*Instructions to follow:*
Please retype the data that follows, starting at the line containing "As 5.76 -1.096 -8.679" and stopping after the last line.
START Source information
Relaxed point defects in CuGeAsS (R3m)

Each is one defect in a periodic cell, named by the atoms that it adds and removes. Nearby atoms may have rearranged, and its site needn't be the most stable one. Unless it was free, the lattice is the bulk crystal's, which may come from another functional.

Ga in place of one Ge atom (As24Cu24GaGe23S24, charge -1), relaxed in r2SCAN:
96
Lattice="11.5286 6.656 0 11.5286 -6.656 0 -3.8428 4.4373 -12.5407" pbc="T T T"
S 3.837 0.009 -12.001
S 7.69 -0.004 -11.975
S 11.538 0 -11.989
S -1.918 3.324 -11.977
S 1.926 3.324 -11.992
S 5.756 3.32 -11.991
S 9.603 3.321 -11.978
S 13.452 3.334 -11.979
S 17.293 3.331 -11.977
S 7.682 6.644 -11.99
S 3.846 6.661 -11.977
S 11.522 6.651 -11.977
Ge 3.839 0.006 -9.781
Ge 7.688 -0.002 -9.754
Ge 11.532 0.004 -9.768
Ge -1.924 3.332 -9.754
Ge 1.923 3.331 -9.771
Ge 5.762 3.332 -9.77
Ge 9.603 3.331 -9.756
Ge 13.449 3.334 -9.756
Ge 17.296 3.337 -9.753
Ge 3.841 6.663 -9.757
Ge 7.682 6.656 -9.769
Ge 11.524 6.657 -9.758
As 5.76 -1.096 -8.679
As 9.623 -1.102 -8.674
As 0.006 2.224 -8.677
As 3.849 2.221 -8.684
As 7.688 2.219 -8.676
As 11.533 2.221 -8.677
As 15.38 2.227 -8.67
As 1.926 5.549 -8.68
As 5.768 5.55 -8.68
END Source information
*Exercise output:*
As 5.76 -1.096 -8.679
As 9.623 -1.102 -8.674
As 0.006 2.224 -8.677
As 3.849 2.221 -8.684
As 7.688 2.219 -8.676
As 11.533 2.221 -8.677
As 15.38 2.227 -8.67
As 1.926 5.549 -8.68
As 5.768 5.55 -8.68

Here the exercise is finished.